Exercise description> Only one span of the listing below is wanted: the lines from the one with "Calculated properties" through the one with "We ran r²SCAN on the", reproduced exactly, both ends kept.

── Input material

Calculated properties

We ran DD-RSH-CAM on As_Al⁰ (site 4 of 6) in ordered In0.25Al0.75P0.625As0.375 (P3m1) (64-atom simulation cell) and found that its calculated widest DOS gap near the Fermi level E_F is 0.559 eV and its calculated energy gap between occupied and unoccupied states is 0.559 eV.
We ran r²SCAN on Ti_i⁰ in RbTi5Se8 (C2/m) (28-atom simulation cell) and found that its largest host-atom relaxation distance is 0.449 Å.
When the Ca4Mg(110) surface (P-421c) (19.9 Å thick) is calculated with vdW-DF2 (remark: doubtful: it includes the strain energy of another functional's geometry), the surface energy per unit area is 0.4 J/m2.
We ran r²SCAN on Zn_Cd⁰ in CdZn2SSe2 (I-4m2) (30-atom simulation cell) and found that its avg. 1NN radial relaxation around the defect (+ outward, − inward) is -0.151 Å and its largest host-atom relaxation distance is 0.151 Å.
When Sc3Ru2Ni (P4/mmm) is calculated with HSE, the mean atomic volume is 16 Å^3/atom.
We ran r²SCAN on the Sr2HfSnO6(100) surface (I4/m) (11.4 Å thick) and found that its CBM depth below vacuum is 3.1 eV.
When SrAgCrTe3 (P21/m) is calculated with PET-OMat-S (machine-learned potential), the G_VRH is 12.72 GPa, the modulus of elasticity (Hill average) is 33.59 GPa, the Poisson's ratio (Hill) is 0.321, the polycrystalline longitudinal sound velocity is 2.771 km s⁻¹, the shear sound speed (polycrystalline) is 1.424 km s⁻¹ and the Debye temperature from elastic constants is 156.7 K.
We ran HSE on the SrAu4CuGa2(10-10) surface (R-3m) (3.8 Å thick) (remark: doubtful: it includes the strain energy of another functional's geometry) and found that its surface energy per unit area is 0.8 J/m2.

────
── Input material

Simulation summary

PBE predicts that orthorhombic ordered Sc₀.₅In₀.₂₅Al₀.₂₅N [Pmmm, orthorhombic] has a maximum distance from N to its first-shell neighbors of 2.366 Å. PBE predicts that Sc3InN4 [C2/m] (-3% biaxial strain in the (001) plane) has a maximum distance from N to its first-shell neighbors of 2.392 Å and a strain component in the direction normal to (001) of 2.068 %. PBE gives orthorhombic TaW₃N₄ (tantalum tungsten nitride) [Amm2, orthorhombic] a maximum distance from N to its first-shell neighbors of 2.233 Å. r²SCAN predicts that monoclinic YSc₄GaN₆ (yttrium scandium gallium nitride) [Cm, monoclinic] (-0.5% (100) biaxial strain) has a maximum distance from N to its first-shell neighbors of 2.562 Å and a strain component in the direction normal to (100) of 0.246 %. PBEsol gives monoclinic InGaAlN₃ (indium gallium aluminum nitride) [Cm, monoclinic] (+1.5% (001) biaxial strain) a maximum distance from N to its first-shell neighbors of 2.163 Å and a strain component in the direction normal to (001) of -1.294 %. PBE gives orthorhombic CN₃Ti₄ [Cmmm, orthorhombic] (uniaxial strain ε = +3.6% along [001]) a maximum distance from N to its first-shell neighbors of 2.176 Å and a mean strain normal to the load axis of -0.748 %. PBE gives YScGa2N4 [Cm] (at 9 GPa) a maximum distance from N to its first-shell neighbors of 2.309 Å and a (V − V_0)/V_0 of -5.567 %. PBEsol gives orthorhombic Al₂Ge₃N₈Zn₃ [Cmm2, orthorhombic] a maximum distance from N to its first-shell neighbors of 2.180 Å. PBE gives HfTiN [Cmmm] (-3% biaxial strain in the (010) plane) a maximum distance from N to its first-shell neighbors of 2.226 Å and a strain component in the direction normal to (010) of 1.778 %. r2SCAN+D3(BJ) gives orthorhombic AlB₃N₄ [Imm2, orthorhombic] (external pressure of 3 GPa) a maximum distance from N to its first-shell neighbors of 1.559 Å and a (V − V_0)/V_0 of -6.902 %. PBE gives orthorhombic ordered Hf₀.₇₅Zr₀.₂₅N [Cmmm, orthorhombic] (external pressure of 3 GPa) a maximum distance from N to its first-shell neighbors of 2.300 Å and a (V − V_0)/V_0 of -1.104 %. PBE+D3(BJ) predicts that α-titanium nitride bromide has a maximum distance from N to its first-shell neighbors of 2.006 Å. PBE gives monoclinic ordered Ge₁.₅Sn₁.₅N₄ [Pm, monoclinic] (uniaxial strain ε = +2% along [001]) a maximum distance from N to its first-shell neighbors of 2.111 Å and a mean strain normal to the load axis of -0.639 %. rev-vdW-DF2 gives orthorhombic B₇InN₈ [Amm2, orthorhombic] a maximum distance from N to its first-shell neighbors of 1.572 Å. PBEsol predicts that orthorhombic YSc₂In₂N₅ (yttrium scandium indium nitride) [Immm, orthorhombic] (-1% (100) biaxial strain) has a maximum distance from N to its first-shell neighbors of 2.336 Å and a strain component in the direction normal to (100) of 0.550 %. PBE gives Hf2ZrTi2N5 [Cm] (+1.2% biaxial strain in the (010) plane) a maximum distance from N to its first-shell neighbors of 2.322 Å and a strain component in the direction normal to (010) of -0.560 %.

────

Response to the exercise>
Calculated properties

We ran DD-RSH-CAM on As_Al⁰ (site 4 of 6) in ordered In0.25Al0.75P0.625As0.375 (P3m1) (64-atom simulation cell) and found that its calculated widest DOS gap near the Fermi level E_F is 0.559 eV and its calculated energy gap between occupied and unoccupied states is 0.559 eV.
We ran r²SCAN on Ti_i⁰ in RbTi5Se8 (C2/m) (28-atom simulation cell) and found that its largest host-atom relaxation distance is 0.449 Å.
When the Ca4Mg(110) surface (P-421c) (19.9 Å thick) is calculated with vdW-DF2 (remark: doubtful: it includes the strain energy of another functional's geometry), the surface energy per unit area is 0.4 J/m2.
We ran r²SCAN on Zn_Cd⁰ in CdZn2SSe2 (I-4m2) (30-atom simulation cell) and found that its avg. 1NN radial relaxation around the defect (+ outward, − inward) is -0.151 Å and its largest host-atom relaxation distance is 0.151 Å.
When Sc3Ru2Ni (P4/mmm) is calculated with HSE, the mean atomic volume is 16 Å^3/atom.
We ran r²SCAN on the Sr2HfSnO6(100) surface (I4/m) (11.4 Å thick) and found that its CBM depth below vacuum is 3.1 eV.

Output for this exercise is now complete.